# PROBLEM TO WORK ON
Search the records for the string "atoms" and copy every line where it turns up.

Segment Open

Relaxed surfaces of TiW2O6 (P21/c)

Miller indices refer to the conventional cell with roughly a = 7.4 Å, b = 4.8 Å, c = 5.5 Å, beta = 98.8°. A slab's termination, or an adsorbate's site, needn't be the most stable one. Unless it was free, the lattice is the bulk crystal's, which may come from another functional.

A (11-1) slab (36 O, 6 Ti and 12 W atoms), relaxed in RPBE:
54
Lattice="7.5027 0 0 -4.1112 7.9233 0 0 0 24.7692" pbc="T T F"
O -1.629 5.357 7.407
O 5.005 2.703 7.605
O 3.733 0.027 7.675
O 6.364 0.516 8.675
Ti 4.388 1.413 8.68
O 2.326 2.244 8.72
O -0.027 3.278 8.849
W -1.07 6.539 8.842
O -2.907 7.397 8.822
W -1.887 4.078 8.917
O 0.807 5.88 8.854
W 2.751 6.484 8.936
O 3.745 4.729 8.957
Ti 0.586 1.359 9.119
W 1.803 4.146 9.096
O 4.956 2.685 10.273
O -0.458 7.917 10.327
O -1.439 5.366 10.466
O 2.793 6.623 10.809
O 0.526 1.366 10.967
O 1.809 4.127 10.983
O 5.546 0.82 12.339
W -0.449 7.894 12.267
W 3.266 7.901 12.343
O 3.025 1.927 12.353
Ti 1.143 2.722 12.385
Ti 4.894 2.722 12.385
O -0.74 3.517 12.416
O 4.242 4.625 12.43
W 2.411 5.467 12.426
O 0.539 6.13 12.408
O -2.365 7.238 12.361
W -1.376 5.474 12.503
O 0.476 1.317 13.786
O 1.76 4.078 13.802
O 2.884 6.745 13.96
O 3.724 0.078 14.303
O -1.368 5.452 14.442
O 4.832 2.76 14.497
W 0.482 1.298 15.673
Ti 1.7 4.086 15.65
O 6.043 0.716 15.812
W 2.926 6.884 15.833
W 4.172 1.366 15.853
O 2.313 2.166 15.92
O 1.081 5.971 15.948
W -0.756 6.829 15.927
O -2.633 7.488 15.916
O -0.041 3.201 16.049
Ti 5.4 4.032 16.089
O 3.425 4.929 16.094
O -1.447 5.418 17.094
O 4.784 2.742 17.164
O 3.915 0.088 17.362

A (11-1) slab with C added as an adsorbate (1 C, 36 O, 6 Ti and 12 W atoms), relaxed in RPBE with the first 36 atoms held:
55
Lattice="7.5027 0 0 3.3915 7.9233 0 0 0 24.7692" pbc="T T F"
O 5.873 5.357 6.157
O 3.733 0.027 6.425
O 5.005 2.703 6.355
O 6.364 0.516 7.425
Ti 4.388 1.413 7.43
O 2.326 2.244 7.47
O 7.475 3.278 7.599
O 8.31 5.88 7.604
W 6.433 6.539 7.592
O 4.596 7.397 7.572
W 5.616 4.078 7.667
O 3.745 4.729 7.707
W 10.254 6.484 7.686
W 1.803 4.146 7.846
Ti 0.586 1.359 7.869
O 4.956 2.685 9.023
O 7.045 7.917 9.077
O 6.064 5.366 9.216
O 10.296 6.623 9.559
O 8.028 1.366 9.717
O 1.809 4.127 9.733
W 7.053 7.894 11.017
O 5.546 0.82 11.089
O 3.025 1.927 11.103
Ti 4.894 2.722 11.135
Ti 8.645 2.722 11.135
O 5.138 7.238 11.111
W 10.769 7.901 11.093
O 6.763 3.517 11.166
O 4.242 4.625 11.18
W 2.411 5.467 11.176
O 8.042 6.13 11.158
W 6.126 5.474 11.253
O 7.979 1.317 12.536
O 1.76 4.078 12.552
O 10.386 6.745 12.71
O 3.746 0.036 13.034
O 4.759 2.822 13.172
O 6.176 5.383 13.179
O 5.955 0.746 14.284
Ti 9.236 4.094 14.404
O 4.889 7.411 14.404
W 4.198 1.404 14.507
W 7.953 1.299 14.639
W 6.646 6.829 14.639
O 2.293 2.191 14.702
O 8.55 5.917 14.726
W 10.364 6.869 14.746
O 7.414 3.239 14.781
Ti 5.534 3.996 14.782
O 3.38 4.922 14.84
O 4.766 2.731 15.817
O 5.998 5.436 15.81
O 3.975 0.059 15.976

Segment Closed

# TASK OUTPUT
A (11-1) slab (36 O, 6 Ti and 12 W atoms), relaxed in RPBE:
A (11-1) slab with C added as an adsorbate (1 C, 36 O, 6 Ti and 12 W atoms), relaxed in RPBE with the first 36 atoms held:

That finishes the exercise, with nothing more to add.